• WHAT IS NEEDED
How many lines in the data below include the word "vanadium"? Respond with the number, nothing more.

• Data entries

--------------------

orthorhombic Si2C3 (space group Imma), +0.8% biaxial strain in the (010) plane by r²SCAN+D3(BJ)-ATM (remark: doubtful: the k-mesh, or the interpolation on it, may be too coarse) → N(E) within ~0.2 eV of E_F 0.203 states/eV per atom
orthorhombic Nb-Au compound NbAu5 (space group Cmmm), +2% biaxial strain in the (001) plane by DFT-r2SCAN → N(E) within ~0.2 eV of E_F 0.758 states/eV per atom, strain-induced change in total energy 3.087 meV per atom, avg. in-plane stress (+ = tension) 1.448 GPa
monoclinic zirconium titanium oxide Zr4TiO5 (space group C2/m) by BLYP → N(E) within ~0.2 eV of E_F 0.276 states/eV per atom
Pb2SnC2 (space group Imm2) by MS-PBEl → N(E) within ~0.2 eV of E_F 0.368 states/eV per atom
tetragonal osmium iridium cobalt silicide Os4IrCoSi2 (space group P-4m2) by DFT-r2SCAN → N(E) within ~0.2 eV of E_F 0.603 states/eV per atom, Voigt–Reuss–Hill shear modulus 105.2 GPa, isotropic Young's modulus in the Voigt–Reuss–Hill (VRH) scheme 285.6 GPa, elastic modulus C11 406.5 GPa, elastic modulus C12 337.2 GPa, elastic modulus C13 260.8 GPa
orthorhombic Au-Pd-Ni-In compound Au2Pd3NiIn2 (space group Amm2) by r²SCAN+rVV10 → N(E) within ~0.2 eV of E_F 0.323 states/eV per atom
BaAl2SnO6 (space group P4/mmm), on the lattice of BaTi2SnO6 by r²SCAN+rVV10 → N(E) within ~0.2 eV of E_F 0.347 states/eV per atom
monoclinic Mn-Ir compound Mn2Ir (space group C2/m) by DFT-PBEsol → N(E) within ~0.2 eV of E_F 0.989 states/eV per atom
cubic Sr-Zn compound SrZn5 (space group F-43m), on the lattice of SrAg5 by DFT-r2SCAN → N(E) within ~0.2 eV of E_F 0.373 states/eV per atom, elastic modulus C11 -4.40 GPa, elastic modulus C12 45.52 GPa, elastic modulus C44 -40.63 GPa
hexagonal Sb2Te (space group P-3m1), -1.5% uniaxial strain along [11-20] by DFT-r2SCAN → N(E) within ~0.2 eV of E_F 0.074 states/eV per atom
monoclinic vanadium chromium carbide V2Cr2C3 (space group C2/m) by TM → N(E) within ~0.2 eV of E_F 0.654 states/eV per atom
trigonal Nb3S2Te4 (space group P3m1) by r²SCAN+rVV10 → N(E) within ~0.2 eV of E_F 1.037 states/eV per atom
monoclinic iridium rhodium silicide IrRhSi2 (space group P21/m), +1% biaxial strain in the (010) plane, other dimensions held by DFT-PBEsol (remark: doubtful: the average over energy may be far from the value at the Fermi level itself, and can even change the other way) → N(E) within ~0.2 eV of E_F 0.336 states/eV per atom
MgTi3Ru4 (space group R-3m), +2% biaxial strain in the (0001) plane by SCAN+rVV10 → N(E) within ~0.2 eV of E_F 0.623 states/eV per atom
orthorhombic Mo-Rh-Ni compound Mo3Rh4Ni (space group Cmm2) by r²SCAN+rVV10 → N(E) within ~0.2 eV of E_F 0.939 states/eV per atom
orthorhombic Ni-Ir-Cu compound NiIr2Cu5 (space group Pmmm), on the lattice of NiAg2Cu5 by DFT (LDA) → N(E) within ~0.2 eV of E_F 1.070 states/eV per atom
tetragonal yttrium palladium zinc silicide Y2Pd3ZnSi4 (space group P-4m2), -1% biaxial strain in the (001) plane by DFT-PBEsol → N(E) within ~0.2 eV of E_F 0.312 states/eV per atom, avg. in-plane stress (+ = tension) -0.515 GPa
monoclinic Fe-Ni compound Fe3Ni (space group P2/m), +1% uniaxial strain along [100] by PBEsol+SOC → N(E) within ~0.2 eV of E_F 0.996 states/eV per atom, largest local spin magnetic moment μ_spin 2.470 Bohr magnetons, largest absolute orbital contribution to an atom's magnetic moment 0.050 Bohr magnetons
monoclinic scandium copper carbide Sc2CuC2 (space group C2/m) by TASK → N(E) within ~0.2 eV of E_F 0.265 states/eV per atom
orthorhombic vanadium ruthenium nickel silicide VRuNiSi3 (space group Pmm2) by rev-vdW-DF2 → N(E) within ~0.2 eV of E_F 0.454 states/eV per atom
OsRuRh8 (space group P2/m), -1% biaxial strain in the (100) plane by DFT-HSE06 (remark: doubtful: the average over energy may be far from the value at the Fermi level itself, and can even change the other way) → N(E) within ~0.2 eV of E_F 0.833 states/eV per atom
trigonal tantalum molybdenum carbide Ta4Mo2C3 (space group P3m1), on the lattice of Ta4Cr2C3 by TASK (remark: doubtful: the average over energy may be far from the value at the Fermi level itself, and can even change the other way) → N(E) within ~0.2 eV of E_F 0.283 states/eV per atom
AuGeSb (space group F-43m), +1% uniaxial strain along [110] by WC → N(E) within ~0.2 eV of E_F 0.282 states/eV per atom, mean magnitude of the group velocity on the Fermi surface 7.972 10⁵ m/s
tetragonal hafnium telluride Hf5Te4 (space group I4/m), +4.5% shear strain between [001] and [100] by DFT-r2SCAN → N(E) within ~0.2 eV of E_F 0.533 states/eV per atom, strain-induced change in total energy 8.404 meV per atom, σ_shear 2.461 GPa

--------------------

• TASK OUTPUT
2